*PROBLEM TO WORK ON*: Check each line of the entries below for the word "vacuum", then state how many lines have it and nothing more.

(Records drawn from a dataset)
In the lab, CaAl2O4 (orthorhombic) shows a density of 2.98 g/cm³ (single crystal).
Task: estimate the r2SCAN meta-GGA result for monocalcium aluminate (P2$_1$/m, no. 11).
Answer: mass density 3.64 g/cc, decomposition energy ΔE$_d$ (compound minus competing phases) -13 meV atom⁻¹ and cohesive energy of the solid 6.27 eV/atom

Q: What does HSE06 hybrid DFT give for K$_2$CdSnO$_4$ (I$\bar{4}$, no. 82)?
A: The computed minimum direct band gap is 3.15 eV and the computed band gap including spin-orbit coupling is 3.15 eV.

Task: estimate the r2SCAN meta-GGA result for the (0001) surface plane of RePt$_2$ (P6$_3$/mmc, no. 194).
Answer: vacuum work function 5.1 eV

Task: estimate the r2SCAN+rVV10 result for SrSn$_2$Se$_5$ (Cmcm, no. 63).
Answer: G 22 GPa and elastic modulus 56 GPa

Task: estimate the r2SCAN meta-GGA result for ZrCuSn (P6$_3$/mmc, no. 194).
Answer: net magnetic moment μ 0.0 μ_B/atom

Q: What does r2SCAN meta-GGA give for ZrMo$_3$N$_6$ (P6$_3$/mcm, no. 193)?
A: The G is 121 GPa and the elastic modulus is 307 GPa.

Task: estimate the r2SCAN meta-GGA result for Cu4SiP11 (P-4).
Answer: net magnetic moment μ 0.0 μ_B/atom

Task: estimate the r2SCAN meta-GGA result for InAlO$_3$ (P6$_3$/mmc, no. 194).
Answer: cell volume per atom 11 A^3/atom

Q: What does r2SCAN meta-GGA give for the (2-12) surface of MnTi7O16 (P-1)?
A: The adsorption energy for NH$_3$ bound to a cationic metal or metalloid centre is -1.95 eV.

Q: What does HSE06 hybrid DFT give for LiBiOTe (P4/nmm, no. 129)?
A: The cell volume per atom is 20 A^3/atom.

Q: What does r2SCAN+U give for Cu5AuGe5BO18 (P1)?
A: The decomposition energy ΔE$_d$ (compound minus competing phases) is 75 meV atom⁻¹.

Task: estimate the r2SCAN+rVV10 result for CsKAgSeBr (Cmc2$_1$, no. 36).
Answer: cell volume per atom 34 A^3/atom

Task: estimate the RPBE result for the (001) surface plane of Co$_3$Pt (P2/c, no. 13) (slab: large).
Answer: ΔE_O (RPBE) 0.01 eV

Q: What does HSE06 hybrid DFT give for Sc$_2$Ge$_3$Br$_6$Cl$_6$ (P$\bar{3}$1m, no. 162)?
A: The computed minimum direct band gap is 2.98 eV and the computed band gap including spin-orbit coupling is 2.91 eV.

Task: estimate the r2SCAN meta-GGA result for Co$_3$Ir (P6$_3$/mmc, no. 194).
Answer: G 87 GPa and elastic modulus 233 GPa

Q: What does PBE0 give for Cs$_3$YI$_6$ (P2$_1$/c, no. 14)?
A: The computed minimum direct band gap is 5.38 eV, the mass density is 3.77 g/cc and the decomposition energy ΔE$_d$ (compound minus competing phases) is 10 meV atom⁻¹.

Q: What does r2SCAN meta-GGA give for CsTa3W6Si18N36 (P-6m2)?
A: The formation energy from the elements is -1.2 eV/atom.

Task: estimate the the study of adsorption in BEEF-vdW (on RPBE's structures) result for the (101) surface plane of Rh$_2$SiAs (Pmn2$_1$, no. 31) (slab: large).
Answer: σ$_{BEEF}$-vdW(ΔE$_{ads}$(H)) 0.07 eV, σ$_{BEEF}$-vdW(ΔE$_{ads}$(S)) 0.08 eV and σ$_{BEEF}$-vdW(ΔE$_{ads}$(H) − ΔE$_{ads}$(S)) 0.06 eV

Q: What does r2SCAN meta-GGA give for BaTa$_{10}$Ru$_8$ (P4/mmm, no. 123)?
A: The maximum local magnetic moment is 0.31 Bohr magnetons, the μ_0M_s is 0.00 T, the unsigned degree of spin polarisation at E$_F$ is 0.00 % and the lowest energy among non-FM spin configurations, referenced to FM is -10.1 meV per magnetic atom.

Q: What does r2SCAN meta-GGA give for Ni$_5$Al$_3$Si$_5$ (R3m, no. 160)?
A: The mass density is 5.17 g/cc, the cohesive energy of the solid is 4.91 eV/atom and the total DOS at the Fermi energy is 0.157 per eV per atom.

Task: estimate the r2SCAN+rVV10 result for the (20$\bar{2}$1) surface plane of PdBi (P6$_3$/mmc, no. 194) (remark: perhaps lowered by a distortion).
Answer: surface energy per unit area 0.9 J/m²

Q: What does r2SCAN meta-GGA give for CsBa$_7$Ir$_{12}$O$_{36}$(O$_2$) (P1, no. 1)?
A: The mass density is 7.81 g/cc, the decomposition energy ΔE$_d$ (compound minus competing phases) is 15 meV atom⁻¹, the cohesive energy of the solid is 5.09 eV/atom and the total DOS at the Fermi energy is 0.30 per eV per atom.

Q: What does r2SCAN meta-GGA give for the (411) surface plane of La$_4$Mg$_6$IrSn$_6$ (Im$\bar{3}$m, no. 229)?
A: The surface energy per unit area is 1.0 J/m².

Task: estimate the r2SCAN meta-GGA result for K$_3$Bi$_2$(PO$_4$)$_3$ (C2/c, no. 15).
Answer: bulk elastic modulus 55 GPa

Task: estimate the r2SCAN+U result for Ti$_{24}$Nb$_2$O$_{53}$ (C2, no. 5).
Answer: mass loss as O$_2$ in the first decomposition step 0.2 %

Task: estimate the r2SCAN meta-GGA result for MgSbTe$_3$ (R3m, no. 160).
Answer: formation energy from the elements -0.3 eV/atom

Q: What does HSE06, as a correction to r2SCAN give for the (001) surface plane of Bi$_6$CdO$_4$(PO$_4$)$_4$ (P$\bar{1}$, no. 2) (against: InP) (remark: about 1.3 eV more on a face of like energy)?
A: The HSE06 depth of the valence band maximum below the vacuum level is 6.57 eV and the HSE06 electron affinity is 1.69 eV.

Task: estimate the the study of a defect (r2SCAN+rVV10, against HSE06's band edges) result for the H interstitial in MgBeC (P4/nmm, no. 129).
Answer: defect formation energy (DFE) with E$_F$ at the center of the band gap, under defect-favoring growth conditions 2.01 eV

Q: What does r2SCAN meta-GGA give for Ni2ZrSb (Fm-3m)?
A: The mass density is 8.91 g/cc, the decomposition energy ΔE$_d$ (compound minus competing phases) is 197 meV atom⁻¹, the cohesive energy of the solid is 4.80 eV/atom and the total DOS at the Fermi energy is 0.35 per eV per atom.

Q: What does r2SCAN meta-GGA give for Tm$_3$AsSe$_2$ (Immm, no. 71)?
A: The cell volume per atom is 23 A^3/atom.

Task: estimate the r2SCAN+rVV10 result for Ba2Sr2MgCdMo2O12 (R-3).
Answer: mass density 6.06 g/cc and cohesive energy of the solid 5.63 eV/atom

Q: What does DFT (PBEsol) give for YNi$_3$P$_3$ (I4/mmm, no. 139)?
A: The computed bandgap energy is 0.0 eV.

*SOLUTION TO THE EXERCISE*: 2